Return the full set of records, matching them character for character.

════════════════

DFT results

Formula & Space group & Method & Softest optical mode frequency at q = 0 (negative if unstable) [1/cm] \\
\hline
SnGa$_{2}$ZnO$_{6}$ & P$\bar{3}$m1 & rVV10 & 50.87 \\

{"compound": "amorphous InGaZnO4 generated with a cooling rate of 270 K/ps", "system": "O atom (neighbours Ga at 1.85 Å (which has 4 O), In at 2.11 Å (5 O), In at 2.13 Å (5 O); 2.42 Å from the defect) at an O vacancy (charge +2; the missing O was bonded to 1 In, 1 Ga and 2 Zn; nearest metals Ga at 2.2 Å, In at 2.4 Å, Zn at 2.7 Å, Zn at 2.9 Å and Ga at 3.3 Å)", "method": "r2SCAN", "remark": "such values missed their lab check; a learned potential made the glass", "¹⁷O quadrupole coupling C_Q (eQV_zz/h) [MHz]": 6.55, "asymmetry ηQ of the quadrupole coupling tensor": 0.37}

════════════════

# REPLY TO THE TASK
DFT results

Formula & Space group & Method & Softest optical mode frequency at q = 0 (negative if unstable) [1/cm] \\
\hline
SnGa$_{2}$ZnO$_{6}$ & P$\bar{3}$m1 & rVV10 & 50.87 \\

{"compound": "amorphous InGaZnO4 generated with a cooling rate of 270 K/ps", "system": "O atom (neighbours Ga at 1.85 Å (which has 4 O), In at 2.11 Å (5 O), In at 2.13 Å (5 O); 2.42 Å from the defect) at an O vacancy (charge +2; the missing O was bonded to 1 In, 1 Ga and 2 Zn; nearest metals Ga at 2.2 Å, In at 2.4 Å, Zn at 2.7 Å, Zn at 2.9 Å and Ga at 3.3 Å)", "method": "r2SCAN", "remark": "such values missed their lab check; a learned potential made the glass", "¹⁷O quadrupole coupling C_Q (eQV_zz/h) [MHz]": 6.55, "asymmetry ηQ of the quadrupole coupling tensor": 0.37}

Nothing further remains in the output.